_Your instructions_. Please copy, exactly as they appear below, the lines from the one containing "SiO2(101) with 4.9" through the one containing "capped with one".

_Data listing_.
| Crystal | System | Theory | Remark | Thermochemical threshold energy at 0 K [eV] |
|---|---|---|---|---|
| gas-phase ion-pair formation e⁻ + ZnH(NHtBu) → ZnH⁻ + NHtBu⁺ (rearranged) + e⁻ | - | ωB97M-V//ωB97X-D3(BJ) | not checked against measurements | 7.45 |
| gas-phase dissociative ionization e⁻ + P(iPr)Cl2 → PCl2⁺ + iPr + 2 e⁻ | - | CCSD(T)//ωB97X-D3(BJ) | not checked against measurements | 11.46 |
| reaction AsH₂(NCO)(g) + e⁻ → AsH(NCO)⁻(g) + H(g) | - | r²SCAN-D4//ωB97X-D3(BJ) | not checked against measurements | 1.30 |
| dissociative (e,2e) reaction of gas-phase CH₂FCN leading to neutral CH₂FC and the N⁺ ion | parent molecule: fluoroacetonitrile | CCSD(T)//ωB97X-D3(BJ) | - | 23.37 |
| reaction InCl₃(py)(g) + e⁻ → InCl₃⁻(g) + C5H5N(g) | py: pyridine | B2GP-PLYP-D3(BJ)//ωB97X-D3(BJ) | not checked against measurements | -0.92 |
| gas-phase ion-pair formation e⁻ + YEtCl2 → YCl2⁻ + C2H5⁺ + e⁻ | - | CCSD(T)//ωB97X-D3(BJ) | not checked against measurements | 9.27 |
| the gas-phase dissociative ionization e⁻ + TaCpCl4 → TaCpCl3 + Cl⁺ + 2 e⁻ | - | PBE0-D3(BJ)//ωB97X-D3(BJ) | not checked against measurements | 16.29 |
| CHBrI⁺ formation from gas-phase CHFBrI (e⁻ + CHFBrI → CHBrI⁺ + F + 2e⁻) | - | B2GP-PLYP-D3(BJ)//ωB97X-D3(BJ) | this method's mean absolute error is over its lab check's limit | 12.27 |
| gas-phase ion-pair formation e⁻ + AlBr3(NCMe) → AlBr2(NCMe)⁺ + Br⁻ + e⁻ | NCMe: acetonitrile | ωB97M-V//ωB97X-D3(BJ) | not checked against measurements | 6.86 |
| the gas-phase dissociative electron attachment e⁻ + GeH(NH2)3 → GeH(NH2)2 + NH2⁻ | - | B2GP-PLYP-D3(BJ)//ωB97X-D3(BJ) | not checked against measurements | 3.06 |
| gas-phase dissociative ionization e⁻ + Ga(MeCp)Me2 → Ga(MeCp)Me + CH3⁺ + 2 e⁻ | - | ωB97M-V//ωB97X-D3(BJ) | not checked against measurements | 12.85 |
| gas-phase ion-pair formation e⁻ + MgEt(OH) → Mg(OH)⁻ + C2H5⁺ + e⁻ | - | PBE0-D3(BJ)//ωB97X-D3(BJ) | not checked against measurements | 9.31 |
| gas-phase DEA reaction SnF(OH)₂ + e⁻ → Sn(OH)₂ + F⁻ | - | CCSD(T)//ωB97X-D3(BJ) | not checked against measurements | -0.49 |
| gas-phase dissociative electron attachment e⁻ + Se(NH2)(NEtMe) → Se(NH2) + NEtMe⁻ | - | ωB97M-V//ωB97X-D3(BJ) | not checked against measurements | 1.32 |
| gas-phase electron-impact dissociative ionization WF₅(SH) + e⁻ → SH⁺ + WF₅ + 2e⁻ | - | ωB97M-V//ωB97X-D3(BJ) | not checked against measurements | 12.55 |
| dipolar dissociation (DD) channel e⁻ + SiOF → O⁻ + [SiF]⁺ + e⁻ (gas phase) | - | CCSD(T)//ωB97X-D3(BJ) | not checked against measurements | 11.59 |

{"compound": "clean TiN(100)", "system": "reaction MoCl5 → MoCl5* (between the inhibitors) at a full inhibitor layer of aniline (bound by aniline → C6H6N* + ½ H2; 4.5 per nm²), 1.78 nm² cell", "method": "rev-vdW-DF2//r2SCAN+rVV10", "remark": "not checked against measurements; its electronic state is in doubt; the adsorbed precursor is ionized, so this holds only at about one per cell; the top may be a constrained point on the way into the layer", "activation barrier (from the adsorbed state) [eV]": 1.50}
{"compound": "α-cristobalite SiO2(101) with 4.9 single silanols per nm²", "system": "reaction O-H* + SiMe3(NHSiMe3) → O-SiMe3* + SiMe3(NH2) (first ligand exchange), 1.63 nm² cell", "method": "rev-vdW-DF2//r2SCAN+rVV10", "remark": "r2SCAN+rVV10 missed its lab check on barriers", "activation barrier (from the adsorbed state) [eV]": 0.75, "transition-state energy (relative to the separated reactants) [eV]": -0.08, "reverse barrier (from the adsorbed products) [eV]": 1.05, "overall barrier (largest rise from any state to a later one, desorption included) [eV]": 0.75}
{"compound": "(0001)-oriented 4H-SiC with an otherwise H-saturated surface", "system": "reaction SiH3* + H* → SiH2* + H2(g) (elimination from an adsorbed fragment; the group's H leaves with the other site's H, and its Si atom bonds to that site) at two neighbouring top atoms (Si-SiH3 and Si-H), 0.98 nm² cell", "method": "HSE06-D3(BJ)//r2SCAN+rVV10 with a CCSD(T) cluster correction", "remark": "not checked against measurements", "activation barrier [eV]": 3.37, "reverse barrier (from the adsorbed products) [eV]": 1.79}
{"compound": "Si0.5Ge0.5(100)-2×1 capped with one H per dimer atom", "system": "etch step (*Ge)2(*SiH)GeH + HF(g) + H2O(g) → (*Ge)2(*SiH)GeF + H2(g) + H2O(g) (HF replacing H, with H2O as the proton's relay), 1.22 nm² cell", "method": "rev-vdW-DF2//r2SCAN+rVV10", "remark": "r2SCAN+rVV10 missed its lab check on barriers; one random arrangement of the alloy", "activation barrier (from the adsorbed state) [eV]": 1.29, "transition-state energy (relative to the separated reactants) [eV]": 0.62, "reverse barrier (from the adsorbed products) [eV]": 1.47, "overall barrier (largest rise from any state to a later one, desorption included) [eV]": 1.29}
{"compound": "model native oxide of W: a-WO3, 4.1 OH nm⁻²", "system": "reaction RuO4 → RuO4 (which only trades O with the surface, and is left with no bond to it), 1.46 nm² cell", "method": "optB88-vdW//r2SCAN+rVV10", "remark": "r2SCAN+rVV10 missed its lab check on barriers; one patch of a glass that a learned potential made; the saddle covers only part of the step; the saddle may be that of another motion", "activation barrier (from the adsorbed state) [eV]": 1.17, "transition-state energy (relative to the separated reactants) [eV]": 0.48}
{"compound": "bare silicon (001) wafer surface, 2×1 reconstructed", "system": "reaction PH3(g) → PH2* + H* (dissociative adsorption) at facing atoms of two dimer rows (bare Si and bare Si), 2.36 nm² cell", "method": "r2SCAN+rVV10", "remark": "this method missed its lab check on barriers; a state with two lone dangling bonds may have a lower, spin-polarized form", "activation barrier (from the adsorbed state) [eV]": 0.38, "transition-state energy (relative to the separated reactants) [eV]": -0.92, "reverse barrier [eV]": 1.28}
{"compound": "otherwise bare Ge(001)-(2×1)", "system": "reaction GeH3* → GeH2* + H* (decomposition of an adsorbed fragment; the group's H moves to a surface Ge atom that is bonded to its site, and its Ge atom bonds to a surface Ge atom that is bonded to its site) at neighbouring atoms of two dimers in one row (Ge-GeH3 and Ge-H), 2.56 nm² cell", "method": "rev-vdW-DF2//r2SCAN+rVV10", "remark": "r2SCAN+rVV10 missed its lab check on barriers; a state with two lone dangling bonds may have a lower, spin-polarized form", "activation barrier [eV]": 0.47, "reverse barrier [eV]": 0.26}
{"compound": "bare W(110)", "system": "reaction OctPO3H2 → C8H18O3P* + H* (by O-H scission; OctPO3H2 = octylphosphonic acid), 1.48 nm² cell", "method": "rev-vdW-DF2//r2SCAN+rVV10", "remark": "r2SCAN+rVV10 missed its lab check on barriers; crowded by its periodic images", "activation barrier (from the adsorbed state) [eV]": 0.21, "transition-state energy (relative to the separated reactants) [eV]": -1.93}
{"compound": "BPSG dielectric containing three boron and two phosphorus atoms per 14 silicon atoms (represented by Si28B6P4O75)", "system": "reaction P=O + NH3 → P(NH2)-OH of one molecule with one P=O bond, at one 1.46 Å bond picked for a low product, with the attacked P bonded to 4 O, and the double bond's O to 1 P", "method": "PBE0-D3(BJ) on r2SCAN+rVV10 geometries", "remark": "barely checked against measurements; the glass is a bond-switching model; other bonds change too; probably about 0.2 eV too low, to judge by coupled cluster on molecules; includes the molecule's move from another atom, where it may react more easily", "activation barrier (from the molecule's lowest state beside the bond) [eV]": 3.49}
{"compound": "unpassivated Ti(0001) surface", "system": "reaction MoCl5 → MoCl4* + Cl* (dissociative adsorption), 1.19 nm² cell", "method": "rev-vdW-DF2//r2SCAN+rVV10", "remark": "r2SCAN+rVV10 missed its lab check on barriers; its electronic state is in doubt; r2SCAN+rVV10's magnetism here may be an artefact", "activation barrier (from the adsorbed state) [eV]": 0.08, "transition-state energy (relative to the separated reactants) [eV]": -8.85, "reverse barrier [eV]": 1.92}
{"compound": "amorphous HfO2 (6.7 F nm⁻²)", "system": "ligand transfer F* + Si(CH3)4 → CH3* + SiF(CH3)3, which hands CH3 to a top Hf atom (originally bonded to 5 F and 1 O), 1.19 nm² cell", "method": "r2SCAN+rVV10", "remark": "this method missed its lab check on barriers; one patch of a glass that a learned potential made; the surface is metastable, as it has a lower form", "activation barrier (from the adsorbed state) [eV]": 1.95, "transition-state energy (relative to the separated reactants) [eV]": 1.28, "reverse barrier (from the adsorbed products) [eV]": 1.07, "overall barrier (largest rise from any state to a later one, desorption included) [eV]": 1.95}
{"compound": "clean strained Si(001)-(2×1), ε_∥ = −1.5%", "system": "reaction P (second layer) + Si (top layer) → P (top layer) + Si (second layer) (direct exchange between the top two layers; the two bonded atoms swap places directly, with no adatom or vacancy to help), 2.29 nm² cell", "method": "HSE06-D3(BJ)//r2SCAN+rVV10", "remark": "not checked against measurements; a higher saddle may lie on the way; its electronic state is in doubt", "activation barrier [eV]": 1.45, "reverse barrier [eV]": 2.17, "overall barrier (largest rise from any state to a later one) [eV]": 1.45}
{"compound": "a-Si3N4 with 4.3 NH2/nm² and 4.3 NH/nm²", "system": "reaction N-H* + SiH3Me → N-SiH2Me* + H2 (SiH3Me = methylsilane), 1.16 nm² cell", "method": "HSE06-D3(BJ)//r2SCAN+rVV10", "remark": "r2SCAN+rVV10 missed its lab check on barriers; its edge-sharing tetrahedra may be unusually reactive; one patch of a glass that a learned potential made; the slab has a lower form", "activation barrier (from the adsorbed state) [eV]": 1.42, "transition-state energy (relative to the separated reactants) [eV]": 0.90}
{"compound": "hydroxylated rutile SnO2(110) at terminal and bridging OH coverages of 4.7 and 4.7 per nm²", "system": "reaction O-H* + InCl3 → O-InCl2* + HCl (first ligand exchange), 1.29 nm² cell", "method": "ωB97M-V//r2SCAN+rVV10", "remark": "r2SCAN+rVV10 missed its lab check on barriers; other bonds change too; sensitive to the slab's thickness", "activation barrier (from the adsorbed state) [eV]": 1.21, "transition-state energy (relative to the separated reactants) [eV]": -0.65, "reverse barrier (from the adsorbed products) [eV]": 0.23, "overall barrier (largest rise from any state to a later one, desorption included) [eV]": 1.23}
{"compound": "bare germanium (001) wafer surface, 2×1 reconstructed", "system": "reaction Al (second layer) + Ge (top layer) → Al (top layer) + Ge (second layer) (direct exchange between the top two layers; the two bonded atoms swap places directly, with no adatom or vacancy to help), 2.56 nm² cell", "method": "RPBE//r2SCAN+rVV10", "remark": "not checked against measurements; its electronic state is in doubt", "activation barrier [eV]": 0.79, "reverse barrier [eV]": 1.11}
{"compound": "clean (110) facet of Mo", "system": "reaction PhNMe2 → C8H10N* + H* (by C-H scission; PhNMe2 = N,N-dimethylaniline), 1.12 nm² cell", "method": "RPBE//r2SCAN+rVV10", "remark": "r2SCAN+rVV10 missed its lab check on barriers", "activation barrier (from the adsorbed state) [eV]": 1.01, "transition-state energy (relative to the separated reactants) [eV]": 0.05}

Computed values

Formula & Space group & Theory & Result \\
\hline
Nowotny–Juza MgLiAs & - & GLLB-SC & computed min. direct gap 3.216 eV \\
Sc2Pt2BiSb & P-4m2 & r2SCAN meta-GGA & cell volume per atom 22.1 A^3/atom \\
the (001) VGa<sub>2</sub>Al<sub>8</sub> surface (P-1, No. 2) (film 20.8 angstroms in thickness) was studied in DFT (PBEsol), where its surface energy equals 1.1 J/m². Within r2SCAN meta-GGA, a neutral As self-interstitial (As<sub>i</sub>) in Pb<sub>4</sub>AsI<sub>5</sub> (P-1, No. 2) (supercell size: 30 atoms) is found to have a largest shift of a host atom of 1.111 Å.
Calculated properties

Co2La6Pd (P-31m) was studied in PBEsol, where its formation energy from the elements equals -0.2 eV per atom.
Ca4In2O (I41/amd) was studied in SevenNet-0 (machine-learned potential) (remark: doubtful: it relaxed to a cell whose proportions differ from the given one's by over 8%), where its C44 equals 18.92 GPa, its Poisson's ratio (Voigt–Reuss–Hill average) equals 0.295, its longitudinal sound speed in the polycrystalline material equals 4.199 km/s, its transverse acoustic velocity vT in polycrystalline form equals 2.265 km/s and its Debye temperature (elastic) equals 258.2 K.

Simulation summary

vacancy-compensated Gd-doped Pca2₁ ZrO$_{2}$, Gd on 6.25% of cation sites and vacancies on 1.56% of O sites, (111) film at -1% biaxial strain, one quasi-random Zr30Gd2O63 cell, lowest unconstrained path found for polarization reversal in 32 formula units
functional: r2SCAN+rVV10
remark: 4f levels left out
V/N$_{cation}$ at the transition state: 34.08 Å3
computed energy band gap (at the transition state): 4.28 eV

vacancy-compensated Sr-doped Pca2₁ ZrO$_{2}$, Sr on 3.12% of cation sites and vacancies on 1.56% of O sites, (001) film at +3% biaxial strain, one quasi-random Zr31SrO63 cell, uniform polarization reversal with oxygen crossing the cation planes, through Pbcm
functional: r2SCAN+rVV10
V/N$_{cation}$ at the transition state: 34.36 Å3
computed energy band gap (at the transition state): 3.23 eV

vacancy-compensated Pb-doped Pca2₁ Hf$_{0.5}$Zr$_{0.5}$O$_{2}$, Pb on 3.12% of cation sites and vacancies on 1.56% of O sites, stress-free, one quasi-random Zr16Hf15PbO63 cell, uniform polarization reversal with the polar and spacer layers swapping roles
functional: r2SCAN+rVV10
remark: another path to the same state is lower
V/N$_{cation}$ at the transition state: 35.75 Å3
computed energy band gap (at the transition state): 3.71 eV

wurtzite Al$_{0.75}$Sc$_{0.25}$N doped with 8.33% La on the cation sites, (0001) film at -2% biaxial strain, one quasi-random Al32Sc12La4N48 cell, uniform polarization reversal through the layered hexagonal structure
functional: r2SCAN+rVV10
V/N$_{cation}$ at the transition state: 22.62 Å3
axial ratio c/a at the transition state: 1.556
computed energy band gap (at the transition state): 1.95 eV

_Response area_.
{"compound": "α-cristobalite SiO2(101) with 4.9 single silanols per nm²", "system": "reaction O-H* + SiMe3(NHSiMe3) → O-SiMe3* + SiMe3(NH2) (first ligand exchange), 1.63 nm² cell", "method": "rev-vdW-DF2//r2SCAN+rVV10", "remark": "r2SCAN+rVV10 missed its lab check on barriers", "activation barrier (from the adsorbed state) [eV]": 0.75, "transition-state energy (relative to the separated reactants) [eV]": -0.08, "reverse barrier (from the adsorbed products) [eV]": 1.05, "overall barrier (largest rise from any state to a later one, desorption included) [eV]": 0.75}
{"compound": "(0001)-oriented 4H-SiC with an otherwise H-saturated surface", "system": "reaction SiH3* + H* → SiH2* + H2(g) (elimination from an adsorbed fragment; the group's H leaves with the other site's H, and its Si atom bonds to that site) at two neighbouring top atoms (Si-SiH3 and Si-H), 0.98 nm² cell", "method": "HSE06-D3(BJ)//r2SCAN+rVV10 with a CCSD(T) cluster correction", "remark": "not checked against measurements", "activation barrier [eV]": 3.37, "reverse barrier (from the adsorbed products) [eV]": 1.79}
{"compound": "Si0.5Ge0.5(100)-2×1 capped with one H per dimer atom", "system": "etch step (*Ge)2(*SiH)GeH + HF(g) + H2O(g) → (*Ge)2(*SiH)GeF + H2(g) + H2O(g) (HF replacing H, with H2O as the proton's relay), 1.22 nm² cell", "method": "rev-vdW-DF2//r2SCAN+rVV10", "remark": "r2SCAN+rVV10 missed its lab check on barriers; one random arrangement of the alloy", "activation barrier (from the adsorbed state) [eV]": 1.29, "transition-state energy (relative to the separated reactants) [eV]": 0.62, "reverse barrier (from the adsorbed products) [eV]": 1.47, "overall barrier (largest rise from any state to a later one, desorption included) [eV]": 1.29}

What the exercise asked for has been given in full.